--- What to do ---
For this exercise, restate word for word only the lines from the first line of the data to the line containing "Si 5.724 4.037 6.312".

(Provided records)

Si 6.724 4.044 4.043
Si 9.416 4.032 4.031
Si 1.345 6.733 4.041
Si 4.038 6.736 4.036
Si 6.73 6.733 4.037
Si 9.421 6.73 4.036
Si 1.346 9.428 4.036
Si 4.045 9.435 4.031
Si 6.735 9.422 4.042
Si 4.01 4.067 4.066
Si 9.451 9.4 4.066
Ni 0.01 -0.001 5.397
Ni 5.386 0.004 5.383
Ni 2.678 2.695 5.398
Ni 8.075 2.69 5.383
Ni 5.382 5.399 5.397
Ni 10.769 5.386 5.383
Ni 2.692 8.081 5.384
Ni 8.077 8.068 5.396
Si 1.344 1.346 6.731
Si 4.038 1.348 6.732
Si 6.73 1.347 6.731
Si 9.423 1.347 6.732
Si 1.345 4.043 6.732
Si 4.038 4.039 6.734
Si 6.731 4.039 6.732
Si 9.422 4.039 6.729
Si 1.344 6.733 6.732
Si 4.035 6.734 6.732
Si 6.73 6.733 6.731
Si 9.426 6.734 6.732
Si 1.344 9.425 6.732
Si 4.038 9.428 6.73
Si 6.73 9.428 6.732
Si 9.421 9.428 6.734
Ni 2.678 0 8.066
Ni 8.074 0.003 8.08
Ni 0.011 2.695 8.066
Ni 5.387 2.691 8.08
Ni 2.692 5.386 8.08
Ni 8.078 5.399 8.067
Ni 5.382 8.068 8.067
Ni 10.769 8.081 8.079
Si 1.344 1.348 9.427
Si 4.032 1.342 9.42
Si 9.428 1.354 9.419
Si 1.346 4.039 9.426
Si 4.045 4.032 9.433
Si 6.737 4.044 9.421
Si 9.451 4.067 9.398
Si 1.344 6.734 9.422
Si 4.038 6.731 9.427
Si 6.73 6.734 9.427
Si 9.422 6.736 9.426
Si 1.341 9.428 9.427
Si 4.01 9.4 9.398
Si 6.723 9.423 9.42
Si 9.416 9.434 9.433
Si 6.731 1.347 9.513
Ni 8.152 2.768 10.695
Ni 5.309 10.7 10.696
Ni 0.009 5.399 10.77
Ni 2.679 8.069 10.77

A periodic cell (CuNi42Si83), relaxed in r2SCAN with the first 21 atoms held:
126
Lattice="5.7128 -6.3158 0 5.7128 6.3158 0 0 0 23.3645" pbc="T T T"
Si 3.197 -3.366 0
Si 7.006 -3.366 0
Si 5.135 -1.866 0
Si 8.944 -1.866 0
Ni 1.745 0.496 0
Ni 5.553 0.496 0
Ni 9.362 0.496 0
Si 5.102 2.95 0
Si 7.039 4.45 0
Si 3.672 -0.09 1.33
Si 7.48 -0.09 1.33
Si 11.289 -0.09 1.33
Ni 3.865 -2.356 1.942
Ni 7.674 -2.356 1.942
Ni 5.769 3.96 1.942
Ni 3.865 -2.356 21.422
Ni 7.674 -2.356 21.422
Ni 5.769 3.96 21.422
Si 3.672 -0.09 22.034
Si 7.48 -0.09 22.034
Si 11.289 -0.09 22.034
Si 1.86 1.625 2.091
Si 5.672 1.626 2.092
Si 9.48 1.625 2.099
Si 5.741 -2.886 3.058
Si 3.838 3.444 3.067
Si 7.648 3.431 3.058
Ni 3.784 1.091 3.345
Ni 5.692 -5.232 3.356
Ni 7.594 1.085 3.354
Si 3.81 -1.18 3.853
Si 7.619 -1.185 3.869
Si 5.715 5.13 3.869
Si 1.893 0.536 4.574
Si 5.693 0.536 4.568
Si 9.506 0.534 4.589
Ni 1.927 -1.723 5.12
Ni 5.705 -1.722 5.12
Ni 9.528 -1.701 5.144
Si 3.797 2.309 5.348
Si 5.701 -4.03 5.367
Si 7.609 2.286 5.365
Si 3.817 -2.313 6.326
Si 7.621 -2.278 6.316
Si 5.724 4.037 6.312
Ni 1.908 1.735 6.536
Ni 5.688 1.734 6.527
Ni 9.511 1.697 6.556
Si 1.952 -0.53 7.088
Si 5.695 -0.53 7.091
Si 9.534 -0.576 7.206
Si 5.73 -5.129 7.824
Si 3.809 1.143 7.794
Si 7.583 1.184 7.815
Ni 3.827 -1.136 8.326
Ni 7.54 -1.072 8.275
Ni 5.83 5.249 8.264
Si 3.773 -3.467 8.636
Si 7.636 -3.389 8.646
Si 5.619 2.937 8.64
Si 1.923 -1.636 9.592
Si 5.748 -1.64 9.595
Cu 9.559 -1.619 9.606
Ni 3.749 2.189 9.744
Ni 7.528 2.343 9.732
Ni 5.667 -3.979 9.752
Si 5.722 -6.298 10.339
Si 7.781 0.036 10.335
Si 3.899 0.003 10.368
Si 6.191 1.853 11.627
Si 4.312 3.438 11.596
Si 4.345 -4.432 11.688
Si 6.295 -2.947 11.69
Ni 2.001 -0.523 11.697
Ni 5.837 -0.518 11.691
Si 2.441 1.84 11.659
Si 8.146 3.351 11.682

(End Provided records)

--- Expected output ---
Si 6.724 4.044 4.043
Si 9.416 4.032 4.031
Si 1.345 6.733 4.041
Si 4.038 6.736 4.036
Si 6.73 6.733 4.037
Si 9.421 6.73 4.036
Si 1.346 9.428 4.036
Si 4.045 9.435 4.031
Si 6.735 9.422 4.042
Si 4.01 4.067 4.066
Si 9.451 9.4 4.066
Ni 0.01 -0.001 5.397
Ni 5.386 0.004 5.383
Ni 2.678 2.695 5.398
Ni 8.075 2.69 5.383
Ni 5.382 5.399 5.397
Ni 10.769 5.386 5.383
Ni 2.692 8.081 5.384
Ni 8.077 8.068 5.396
Si 1.344 1.346 6.731
Si 4.038 1.348 6.732
Si 6.73 1.347 6.731
Si 9.423 1.347 6.732
Si 1.345 4.043 6.732
Si 4.038 4.039 6.734
Si 6.731 4.039 6.732
Si 9.422 4.039 6.729
Si 1.344 6.733 6.732
Si 4.035 6.734 6.732
Si 6.73 6.733 6.731
Si 9.426 6.734 6.732
Si 1.344 9.425 6.732
Si 4.038 9.428 6.73
Si 6.73 9.428 6.732
Si 9.421 9.428 6.734
Ni 2.678 0 8.066
Ni 8.074 0.003 8.08
Ni 0.011 2.695 8.066
Ni 5.387 2.691 8.08
Ni 2.692 5.386 8.08
Ni 8.078 5.399 8.067
Ni 5.382 8.068 8.067
Ni 10.769 8.081 8.079
Si 1.344 1.348 9.427
Si 4.032 1.342 9.42
Si 9.428 1.354 9.419
Si 1.346 4.039 9.426
Si 4.045 4.032 9.433
Si 6.737 4.044 9.421
Si 9.451 4.067 9.398
Si 1.344 6.734 9.422
Si 4.038 6.731 9.427
Si 6.73 6.734 9.427
Si 9.422 6.736 9.426
Si 1.341 9.428 9.427
Si 4.01 9.4 9.398
Si 6.723 9.423 9.42
Si 9.416 9.434 9.433
Si 6.731 1.347 9.513
Ni 8.152 2.768 10.695
Ni 5.309 10.7 10.696
Ni 0.009 5.399 10.77
Ni 2.679 8.069 10.77

A periodic cell (CuNi42Si83), relaxed in r2SCAN with the first 21 atoms held:
126
Lattice="5.7128 -6.3158 0 5.7128 6.3158 0 0 0 23.3645" pbc="T T T"
Si 3.197 -3.366 0
Si 7.006 -3.366 0
Si 5.135 -1.866 0
Si 8.944 -1.866 0
Ni 1.745 0.496 0
Ni 5.553 0.496 0
Ni 9.362 0.496 0
Si 5.102 2.95 0
Si 7.039 4.45 0
Si 3.672 -0.09 1.33
Si 7.48 -0.09 1.33
Si 11.289 -0.09 1.33
Ni 3.865 -2.356 1.942
Ni 7.674 -2.356 1.942
Ni 5.769 3.96 1.942
Ni 3.865 -2.356 21.422
Ni 7.674 -2.356 21.422
Ni 5.769 3.96 21.422
Si 3.672 -0.09 22.034
Si 7.48 -0.09 22.034
Si 11.289 -0.09 22.034
Si 1.86 1.625 2.091
Si 5.672 1.626 2.092
Si 9.48 1.625 2.099
Si 5.741 -2.886 3.058
Si 3.838 3.444 3.067
Si 7.648 3.431 3.058
Ni 3.784 1.091 3.345
Ni 5.692 -5.232 3.356
Ni 7.594 1.085 3.354
Si 3.81 -1.18 3.853
Si 7.619 -1.185 3.869
Si 5.715 5.13 3.869
Si 1.893 0.536 4.574
Si 5.693 0.536 4.568
Si 9.506 0.534 4.589
Ni 1.927 -1.723 5.12
Ni 5.705 -1.722 5.12
Ni 9.528 -1.701 5.144
Si 3.797 2.309 5.348
Si 5.701 -4.03 5.367
Si 7.609 2.286 5.365
Si 3.817 -2.313 6.326
Si 7.621 -2.278 6.316
Si 5.724 4.037 6.312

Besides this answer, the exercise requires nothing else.